§ Directions: Report the count of lines containing the word "plane" in the entries below, and nothing more.

____ Material supplied

AlRbPH (#186), under biaxial strain of +3% in the (0001) plane, other dimensions fixed by SCAN -> strain energy per atom 13.82 meV/atom, average in-plane stress (tensile positive) 3.296 GPa
15R-silicon carbide, uniaxial strain ∥ [11-20]: +0.8% by r²SCAN -> strain energy per atom 1.011 meV/atom, tension-positive uniaxial stress 3.902 GPa
alpha-NaFeO2-type HfSrN2, biaxially strained by +1% in the (0001) plane by PBEsol -> strain energy per atom 3.147 meV/atom, average in-plane stress (tensile positive) 3.728 GPa
Be5STe4 (R3m), +2% biaxial strain in the (10-10) plane by r²SCAN -> strain energy per atom 7.174 meV/atom, average in-plane stress (tensile positive) 2.657 GPa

The As$_\text{Sn}$ defect (site 2 of 4) in ordered Sn$_{0.5}$Ge$_{0.0625}$Si$_{0.4375}$ in P$\bar{4}$, #81 (1/16 substitution) was studied in r2SCAN, where its calculated gap between filled and empty levels equals 0.000 eV. The Cl$_\text{Se}$ defect (site 1 of 3) in ordered Cd$_{0.6}$Hg$_{0.4}$Se in Imm2, #44 (4% Cl doping) was studied in optB88-vdW, where its calculated gap between filled and empty levels equals 0.000 eV. Within r²SCAN+D3(BJ), CdO (cadmium monoxide) in R3m, #160 is found to have a calculated gap between filled and empty levels of 0.122 eV. Within HSE06, the Bi$_\text{Te}$ defect in Zn$_{2}$CdSTe$_{2}$ in C222, #21 (12.5% Bi doping) is found to have a calculated gap between filled and empty levels of 0.000 eV. VLi$_{2}$F$_{6}$ in P4$_{2}$/mnm, #136 was studied in PBE0, where its calculated gap between filled and empty levels equals 4.257 eV and its largest spin moment on one atom equals 0.838 μB. Within vdW-DF-cx, the P$_\text{O}$ defect in ilmenite-type lithium metaniobate in R$\bar{3}$, #148 (1/24 substitution) is found to have a calculated gap between filled and empty levels of 0.632 eV. Within HSE06, the Re$_\text{Pd}$ defect in orthorhombic palladium diselenide in Pbca, #61 (1/8 substitution) is found to have a calculated gap between filled and empty levels of 0.000 eV. The Sb$_\text{Te}$ defect in Mg$_{2}$TeCl$_{2}$ in R$\bar{3}$m, #166 (1/7 substitution) was studied in HSE06+D3(BJ), where its calculated gap between filled and empty levels equals 0.000 eV. A substitutional Re impurity at the Se site (site 1 of 2) in ε-indium monoselenide (1 out of 16) was studied in LDA, where its calculated gap between filled and empty levels equals 0.000 eV. The Si$_\text{Bi}$ defect (site 2 of 3) in nevskite (bismuth monoselenide) (16.7% Si doping) was studied in BEEF-vdW, where its calculated gap between filled and empty levels equals 0.000 eV. Within HSE06, NiSc$_{7}$Br$_{12}$ in R$\bar{3}$, #148 is found to have a calculated gap between filled and empty levels of 0.998 eV and a largest spin moment on one atom of 0.657 μB. Within HSE06, CaMgP in I4/mmm is found to have a calculated gap between filled and empty levels of 0.146 eV.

First-principles data

crystal & case & method & remark & initial-state O 1s binding-energy shift (relative to its element's mean in the defect-free film) [eV] & initial-state O 1s binding-energy shift (relative to the same atom without the defect) [eV] \\
\hline
amorphous InGaZnO$_4$ & O atom (bonded to 2 Ga and 1 Zn; 3.20 Å from the defect) at interstitial H (charge -1; as a hydroxyl; nearest metals Ga at 2.2 Å, Zn at 2.4 Å, Ga at 2.4 Å, In at 2.9 Å and Ga at 3.0 Å) & r²SCAN & not checked against measurements; a learned potential made the glass; metals trap two of the electrons, and in HSE06 such forms are almost never as stable as charge +1; includes a lasting rearrangement of the glass; without the cell's charged background, about 0.2 eV higher per unit of positive charge; with the core hole its sign may differ & -0.12 & -0.32 \\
1. YPdMgGe2 (I-4m2): MACE-MPA-0 (machine-learned potential) shear modulus (Hill average) 39.24 GPa, Young's modulus (Hill average) 102.6 GPa, elastic constant C11 137.6 GPa, elastic constant C12 59.36 GPa, elastic constant C13 64.45 GPa, elastic constant C33 150.4 GPa
2. La2MgZnN (P4/mmm): PET-OMat-S (machine-learned potential) shear modulus (Hill average) 37.61 GPa, Young's modulus (Hill average) 93.92 GPa, elastic constant C11 125.5 GPa, elastic constant C12 31.00 GPa, elastic constant C13 39.09 GPa, elastic constant C33 94.15 GPa
3. Ti8CuRuRh2 (I4/mmm): PET-MAD-S 1.6 (machine-learned potential) shear modulus (Hill average) 65.14 GPa, Young's modulus (Hill average) 168.6 GPa, elastic constant C11 231.1 GPa, elastic constant C12 94.16 GPa, elastic constant C13 102.0 GPa, elastic constant C33 179.4 GPa
4. Rb2AgTlI4 (P2/m): PBEsol shear modulus (Hill average) 5.84 GPa, Young's modulus (Hill average) 15.36 GPa, Poisson's ratio (Hill average) 0.315, longitudinal speed of sound in a polycrystal 2.068 km/s, transverse speed of sound in a polycrystal 1.074 km/s
5. InAlBAs3 (Pmn2_1): PET-OMAD-S (machine-learned potential) shear modulus (Hill average) 39.60 GPa, Young's modulus (Hill average) 100.8 GPa, Poisson's ratio (Hill average) 0.272, Vickers hardness (empirical estimate) 5.979 GPa, longitudinal speed of sound in a polycrystal 5.026 km/s, transverse speed of sound in a polycrystal 2.812 km/s
6. CaMgTi4O8 (Amm2): HSE06 shear modulus (Hill average) 83.20 GPa, Young's modulus (Hill average) 219.3 GPa, highest zone-centre vibration of the computed cell 694.2 cm⁻¹, Poisson's ratio (Hill average) 0.318, longitudinal speed of sound in a polycrystal 8.367 km/s, transverse speed of sound in a polycrystal 4.323 km/s
7. Ti3Te (Cmcm): MACE-MPA-0 (machine-learned potential) shear modulus (Hill average) 26.64 GPa, Young's modulus (Hill average) 74.16 GPa, Poisson's ratio (Hill average) 0.392, longitudinal speed of sound in a polycrystal 4.928 km/s, transverse speed of sound in a polycrystal 2.077 km/s, elastic Debye temperature 265.7 K
8. MgCuGa (P-62m): PET-OMat-S (machine-learned potential) shear modulus (Hill average) 24.84 GPa, Young's modulus (Hill average) 66.88 GPa, elastic constant C11 101.4 GPa, elastic constant C12 54.45 GPa, elastic constant C13 62.47 GPa, elastic constant C33 90.80 GPa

________

§ Exercise output: 3